What needs to be done:
Would you please set down the lines of the data from the one containing "With r²SCAN, we obtain for a neutral Ga" to the final line, exactly and only those?

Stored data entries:

Computed values

With GGA-PBEsol, we obtain for neutral Al on the Ti site (AlTi) in TiCo5Al4 in P4/mmm (40-atom cell) a mean outward shift of the defect site's first shell of neighbours of 0.013 Å and a largest shift of a host atom of 0.021 Å.

With r²SCAN, we obtain for a neutral Zr vacancy defect (VZr) in Y2ZrO5 in C2/c (32-atom cell) (remark: doubtful: the cell, or its vacuum, may be too small for this result) a mean outward shift of the defect site's first shell of neighbours of 0.214 Å and a largest shift of a host atom of 1.101 Å.

With r²SCAN, we obtain for neutral In on the P site (InP) (site 6 of 8) in InGa5Al2P8 in Pm (32-atom cell) a mean outward shift of the defect site's first shell of neighbours of 0.191 Å and a largest shift of a host atom of 0.222 Å.

With r²SCAN, we obtain for a neutral Ga vacancy defect (VGa) (5-fold site) in Sc3In3Ga2N8 in Cm (48-atom cell) a mean outward shift of the defect site's first shell of neighbours of 0.255 Å and a largest shift of a host atom of 0.282 Å.

Calculations on a neutral As vacancy defect (VAs) (site 3 of 4) in Ga2AlAs3 in R3 (48-atom cell) with r²SCAN yield a mean outward shift of the defect site's first shell of neighbours of -0.166 Å and a largest shift of a host atom of 0.451 Å.

Calculations on a neutral W vacancy defect (Va(W)) (site 3 of 3) in W3VS7Te in P3m1 (36-atom cell) with r2SCAN+D3(BJ) yield a mean outward shift of the defect site's first shell of neighbours of 0.028 Å and a largest shift of a host atom of 0.329 Å.

With r²SCAN, we obtain for neutral B on the Al site (BAl) (site 1 of 2) in InAl2B2As5 in P1 (30-atom cell) a mean outward shift of the defect site's first shell of neighbours of -0.266 Å and a largest shift of a host atom of 0.277 Å.

With r²SCAN, we obtain for neutral Sc on the Ir site (ScIr) in ScIrNiIn in F-43m (32-atom cell) a mean outward shift of the defect site's first shell of neighbours of 0.112 Å and a largest shift of a host atom of 0.142 Å.

Calculations on neutral Zr on the Ti site (ZrTi) (site 3 of 3) in Zr2Ti3NbN6 in Pm (24-atom cell) with r²SCAN yield a mean outward shift of the defect site's first shell of neighbours of 0.060 Å and a largest shift of a host atom of 0.072 Å.

Calculations on a neutral Zn-on-Ga antisite in Zn3GaO4 in I-42m (32-atom cell) with r²SCAN yield a mean outward shift of the defect site's first shell of neighbours of 0.094 Å and a largest shift of a host atom of 0.095 Å.

With r²SCAN, we obtain for a neutral Ir vacancy defect (VIr) in IrCu2Al4 in Cmmm (28-atom cell) a mean outward shift of the defect site's first shell of neighbours of -0.030 Å and a largest shift of a host atom of 0.079 Å.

Worked solution:
With r²SCAN, we obtain for a neutral Ga vacancy defect (VGa) (5-fold site) in Sc3In3Ga2N8 in Cm (48-atom cell) a mean outward shift of the defect site's first shell of neighbours of 0.255 Å and a largest shift of a host atom of 0.282 Å.

Calculations on a neutral As vacancy defect (VAs) (site 3 of 4) in Ga2AlAs3 in R3 (48-atom cell) with r²SCAN yield a mean outward shift of the defect site's first shell of neighbours of -0.166 Å and a largest shift of a host atom of 0.451 Å.

Calculations on a neutral W vacancy defect (Va(W)) (site 3 of 3) in W3VS7Te in P3m1 (36-atom cell) with r2SCAN+D3(BJ) yield a mean outward shift of the defect site's first shell of neighbours of 0.028 Å and a largest shift of a host atom of 0.329 Å.

With r²SCAN, we obtain for neutral B on the Al site (BAl) (site 1 of 2) in InAl2B2As5 in P1 (30-atom cell) a mean outward shift of the defect site's first shell of neighbours of -0.266 Å and a largest shift of a host atom of 0.277 Å.

With r²SCAN, we obtain for neutral Sc on the Ir site (ScIr) in ScIrNiIn in F-43m (32-atom cell) a mean outward shift of the defect site's first shell of neighbours of 0.112 Å and a largest shift of a host atom of 0.142 Å.

Calculations on neutral Zr on the Ti site (ZrTi) (site 3 of 3) in Zr2Ti3NbN6 in Pm (24-atom cell) with r²SCAN yield a mean outward shift of the defect site's first shell of neighbours of 0.060 Å and a largest shift of a host atom of 0.072 Å.

Calculations on a neutral Zn-on-Ga antisite in Zn3GaO4 in I-42m (32-atom cell) with r²SCAN yield a mean outward shift of the defect site's first shell of neighbours of 0.094 Å and a largest shift of a host atom of 0.095 Å.

With r²SCAN, we obtain for a neutral Ir vacancy defect (VIr) in IrCu2Al4 in Cmmm (28-atom cell) a mean outward shift of the defect site's first shell of neighbours of -0.030 Å and a largest shift of a host atom of 0.079 Å.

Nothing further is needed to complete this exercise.